_INSTRUCTIONS TO FOLLOW_
Up to and including the line with "Bi₂MnTi₄; I4/mcm; DFT-r2SCAN;", please set down the entries below exactly, starting from the first line.

(Items from a data source)
First-principles data

Compound; Symmetry; Functional; Result
Bi₂MnTi₄; I4/mcm; DFT-r2SCAN; "zz component of the Ti electric-field-gradient tensor in its principal axis system 2.05 ×10²¹ V/m²; EFG asymmetry parameter η at the Ti site 0.09; absolute value of eQV_zz/h at the titanium nucleus 12.3 MHz; Ti NQR frequency ν_NQR (highest line) 2.63 MHz; zz component of the Mn electric-field-gradient tensor in its principal axis system -1.33 ×10²¹ V/m²; EFG asymmetry parameter η at the Mn site 0.00"
Gd2TiO5; Pnma; DFT-r2SCAN; "zz component of the Ti electric-field-gradient tensor in its principal axis system -4.63 ×10²¹ V/m²; EFG asymmetry parameter η at the Ti site 0.01; absolute value of eQV_zz/h at the titanium nucleus 27.7 MHz; Ti NQR frequency ν_NQR (highest line) 5.93 MHz"
ZnBaTeO₅; C2/c; DFT-r2SCAN; "zz component of the Ba electric-field-gradient tensor in its principal axis system 21.8 ×10²¹ V/m²; EFG asymmetry parameter η at the Ba site 0.20; absolute value of eQV_zz/h at the barium nucleus 124 MHz; Ba NQR frequency ν_NQR (highest line) 62.6 MHz; zz component of the Zn electric-field-gradient tensor in its principal axis system 2.05 ×10²¹ V/m²; EFG asymmetry parameter η at the Zn site 0.74"
MgRhAu2; I4/mmm; DFT-r2SCAN; "zz component of the Mg electric-field-gradient tensor in its principal axis system 0.55 ×10²¹ V/m²; EFG asymmetry parameter η at the Mg site 0.00; absolute value of eQV_zz/h at the magnesium nucleus 2.67 MHz; Mg NQR frequency ν_NQR (highest line) 0.800 MHz; zz component of the Rh electric-field-gradient tensor in its principal axis system -3.67 ×10²¹ V/m²; EFG asymmetry parameter η at the Rh site 0.00"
DFT results

Nb3VAu3 in P-6m2
functional: DFT (LDA)
remark: not the ground state; doubtful: it includes the strain energy of another functional's geometry
ΔE_mix vs. P6/mmm Nb4Au3 and P6/mmm V4Au3: 60.99 meV/atom

NbV3Au3 in P6mm
functional: DFT (LDA)
remark: not the ground state; doubtful: it includes the strain energy of another functional's geometry
ΔE_mix vs. P6/mmm Nb4Au3 and P6/mmm V4Au3: 48.67 meV/atom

_TASK RESPONSE_
First-principles data

Compound; Symmetry; Functional; Result
Bi₂MnTi₄; I4/mcm; DFT-r2SCAN; "zz component of the Ti electric-field-gradient tensor in its principal axis system 2.05 ×10²¹ V/m²; EFG asymmetry parameter η at the Ti site 0.09; absolute value of eQV_zz/h at the titanium nucleus 12.3 MHz; Ti NQR frequency ν_NQR (highest line) 2.63 MHz; zz component of the Mn electric-field-gradient tensor in its principal axis system -1.33 ×10²¹ V/m²; EFG asymmetry parameter η at the Mn site 0.00"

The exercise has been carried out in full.